◆ What you are asked to do
Please transcribe exactly, and only, the lines of the data below between the line holding "H2O: 1.00 eV" and the line holding "ETS − E(site⁰) − E(H2O, gas): 1.46 eV", inclusive.
═══ Records supplied ═══
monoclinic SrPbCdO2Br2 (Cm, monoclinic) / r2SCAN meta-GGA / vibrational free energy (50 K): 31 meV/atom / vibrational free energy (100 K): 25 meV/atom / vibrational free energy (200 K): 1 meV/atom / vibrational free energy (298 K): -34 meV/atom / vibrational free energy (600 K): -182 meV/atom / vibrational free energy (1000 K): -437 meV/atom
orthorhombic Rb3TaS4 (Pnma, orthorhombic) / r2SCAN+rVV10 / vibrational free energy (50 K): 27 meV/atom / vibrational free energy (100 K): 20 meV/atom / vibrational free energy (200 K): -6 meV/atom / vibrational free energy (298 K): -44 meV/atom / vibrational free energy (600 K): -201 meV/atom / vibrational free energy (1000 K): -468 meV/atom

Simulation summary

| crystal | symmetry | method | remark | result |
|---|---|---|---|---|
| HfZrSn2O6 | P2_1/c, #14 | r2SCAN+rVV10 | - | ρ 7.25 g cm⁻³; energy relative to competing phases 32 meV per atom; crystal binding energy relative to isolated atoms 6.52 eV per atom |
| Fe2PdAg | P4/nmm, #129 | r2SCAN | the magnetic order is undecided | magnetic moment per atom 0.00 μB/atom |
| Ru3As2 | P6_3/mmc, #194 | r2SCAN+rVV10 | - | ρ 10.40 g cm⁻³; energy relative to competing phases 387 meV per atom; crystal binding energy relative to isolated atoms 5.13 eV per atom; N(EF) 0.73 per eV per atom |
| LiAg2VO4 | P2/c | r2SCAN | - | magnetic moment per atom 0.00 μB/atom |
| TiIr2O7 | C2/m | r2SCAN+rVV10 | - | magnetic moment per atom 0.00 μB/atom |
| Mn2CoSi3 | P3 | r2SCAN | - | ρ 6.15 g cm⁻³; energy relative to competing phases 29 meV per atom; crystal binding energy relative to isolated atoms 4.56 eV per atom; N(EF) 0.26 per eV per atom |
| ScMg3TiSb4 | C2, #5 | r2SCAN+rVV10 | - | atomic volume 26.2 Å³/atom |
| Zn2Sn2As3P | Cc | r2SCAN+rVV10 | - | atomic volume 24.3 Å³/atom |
═══
═══ Records supplied ═══
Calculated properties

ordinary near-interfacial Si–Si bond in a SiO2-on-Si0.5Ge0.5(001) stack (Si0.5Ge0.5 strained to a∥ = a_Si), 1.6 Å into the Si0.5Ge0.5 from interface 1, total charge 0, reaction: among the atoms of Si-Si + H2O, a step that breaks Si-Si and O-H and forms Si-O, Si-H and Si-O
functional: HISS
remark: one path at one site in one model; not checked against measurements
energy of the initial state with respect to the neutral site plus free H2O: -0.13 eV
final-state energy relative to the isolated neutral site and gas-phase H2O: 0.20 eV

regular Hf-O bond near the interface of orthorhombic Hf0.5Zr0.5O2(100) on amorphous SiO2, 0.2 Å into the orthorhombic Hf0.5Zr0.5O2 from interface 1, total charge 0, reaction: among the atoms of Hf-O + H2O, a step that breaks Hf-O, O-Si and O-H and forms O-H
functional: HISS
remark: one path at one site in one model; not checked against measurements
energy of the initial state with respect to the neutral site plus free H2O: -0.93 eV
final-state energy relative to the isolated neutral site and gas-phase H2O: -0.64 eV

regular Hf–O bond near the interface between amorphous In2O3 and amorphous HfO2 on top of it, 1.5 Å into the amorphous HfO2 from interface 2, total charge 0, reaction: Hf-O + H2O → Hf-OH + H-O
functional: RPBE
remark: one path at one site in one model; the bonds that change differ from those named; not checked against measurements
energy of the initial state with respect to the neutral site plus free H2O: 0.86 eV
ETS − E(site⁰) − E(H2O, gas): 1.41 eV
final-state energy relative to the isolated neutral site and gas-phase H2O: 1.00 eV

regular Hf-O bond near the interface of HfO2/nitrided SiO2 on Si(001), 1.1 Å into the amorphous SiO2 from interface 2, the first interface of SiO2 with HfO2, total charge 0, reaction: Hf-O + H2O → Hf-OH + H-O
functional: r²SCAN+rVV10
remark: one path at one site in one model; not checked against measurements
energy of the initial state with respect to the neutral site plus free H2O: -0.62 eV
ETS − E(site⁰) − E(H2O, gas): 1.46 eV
═══
◆ Answer box
final-state energy relative to the isolated neutral site and gas-phase H2O: 1.00 eV

regular Hf-O bond near the interface of HfO2/nitrided SiO2 on Si(001), 1.1 Å into the amorphous SiO2 from interface 2, the first interface of SiO2 with HfO2, total charge 0, reaction: Hf-O + H2O → Hf-OH + H-O
functional: r²SCAN+rVV10
remark: one path at one site in one model; not checked against measurements
energy of the initial state with respect to the neutral site plus free H2O: -0.62 eV
ETS − E(site⁰) − E(H2O, gas): 1.46 eV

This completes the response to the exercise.